▸ What you should do:
Every line of the data that contains the string "hull" must be copied.

Extracted data entries:
Q: What does rev-vdW-DF2 give for L10 CoNi (space group No. 123) (at 15 GPa) (remark: without LO-TO splitting)?
A: The highest-frequency Γ mode without LO–TO splitting is 315 cm⁻¹.

Task: estimate the r²SCAN result for RbGe2AsBr2 (space group P-6m2) (remark: without LO-TO splitting).
Answer: highest-frequency Γ mode without LO–TO splitting 200 cm⁻¹

Task: estimate the RPBE result for half-Heusler HfNiSi (+0.75% uniaxial strain along [001]) (remark: without LO-TO splitting).
Answer: highest-frequency Γ mode without LO–TO splitting 299 cm⁻¹

Q: What does MACE-MPA-0+D3(BJ) (machine-learned potential) give for ordered Cd₀.₇₅Mg₀.₂₅S₀.₅Se₀.₅ (space group No. 35) (remark: without LO-TO splitting)?
A: The highest-frequency Γ mode without LO–TO splitting is 318 cm⁻¹.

Calculated properties

Mg4MnTaN6(132) surface (C2/m) by r²SCAN => meta-GGA (r2SCAN) adsorption energy for *Cl -1.52 eV
Fe2PtSi (F-43m) by r²SCAN => shear modulus G 66 GPa, Young's modulus 179 GPa
HfAuIn (P63mc) by r²SCAN => V/N 20.7 A^3/atom
Ca2FeTaO6 (P21/c) by r2SCAN+U => K0 177 GPa
Sr6ZrO8 (Fm-3m), copper interstitial by r2SCAN, against HSE06's band edges => donor level below the CBM 1.61 eV, depth of the defect's deepest level from the nearer band edge 1.61 eV, acceptor level above the VBM 3.69 eV
B2 ScPt (Pm-3m) by GGA-PBEsol => shear modulus G 45 GPa, Young's modulus 122 GPa
Na3MgP2O6N (C2221) by r2SCAN+rVV10 => total magnetic moment per atom 0.00 μ_B/atom
Al4Sn3Ta3S20 (P1) by r²SCAN => density ρ 4.20 g/cm^3, energy above the convex hull of competing phases 88 meV atom⁻¹, E_coh per atom 4.42 eV atom⁻¹, DOS at the Fermi level 0.28 per eV per atom
Be(HCO3)2 (beryllium hydrogen carbonate) (C2/c) by HSE06 => computed band-gap energy 8.22 eV
CsNb2O4 (Pmm2) by r²SCAN (remark: the magnetic order is undecided) => maximum atomic magnetic moment μ_max 0.09 Bohr magnetons, saturation magnetization 0.03 T, spin polarization ratio at the Fermi energy (absolute value) 36 %
Na3BaMo4O12(211) surface (Im-3) by r²SCAN => γ_surf 1.31 J m-2
Au4Bi2Sb3 (P63/mmc) by r2SCAN+D4 => total magnetic moment per atom 0.00 μ_B/atom
VO2(IO3) (P2) by the RPA on parting layers (on PBEsol's orbitals, with r2SCAN+D4's spacing and relaxation) => E_exf (RPA) 32.1 meV/Å^2
Fe2Cr4O15 (C2) by r2SCAN+U+rVV10 => density ρ 2.94 g/cm^3, energy above the convex hull of competing phases 70 meV atom⁻¹
Ba4Lu2ScHO7I2 (I4mm) by DD-r2SCANH with spin-orbit coupling => computed band-gap energy 5.41 eV
BaReO4 (Cmcm) by r²SCAN => heat of formation -2.32 eV atom⁻¹
Sc3Ag2Zn2(001) surface (Immm) by r²SCAN => electron work function 3.29 eV
HfCoP(112) surface (Pnma), spin-paired calculation by r2SCAN+rVV10 => electron work function 4.14 eV
SrMgSbBr (R-3m) by HSE06 with spin-orbit coupling where it matters, averaged at 300 K, over all directions => avg. mh* at the HSE06 level 0.50 m_0
Ba2CeN2 (R-3m) by r2SCAN+rVV10 => total magnetic moment per atom 0.00 μ_B/atom
Hf3Ge2As4(101) surface (Pnma) by r2SCAN+rVV10 => electron work function 4.33 eV
Li4V2O7 (P212121) by r²SCAN => total magnetic moment per atom 0.00 μ_B/atom
Cs2HgSnS4 (P21/c) by r2SCAN+rVV10 => energy above the convex hull of competing phases 33 meV atom⁻¹
CuGa2Si4O12 (P21) by r2SCAN+U+rVV10 => heat of formation -2.57 eV atom⁻¹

▸ Reply:
Al4Sn3Ta3S20 (P1) by r²SCAN => density ρ 4.20 g/cm^3, energy above the convex hull of competing phases 88 meV atom⁻¹, E_coh per atom 4.42 eV atom⁻¹, DOS at the Fermi level 0.28 per eV per atom
Fe2Cr4O15 (C2) by r2SCAN+U+rVV10 => density ρ 2.94 g/cm^3, energy above the convex hull of competing phases 70 meV atom⁻¹
Cs2HgSnS4 (P21/c) by r2SCAN+rVV10 => energy above the convex hull of competing phases 33 meV atom⁻¹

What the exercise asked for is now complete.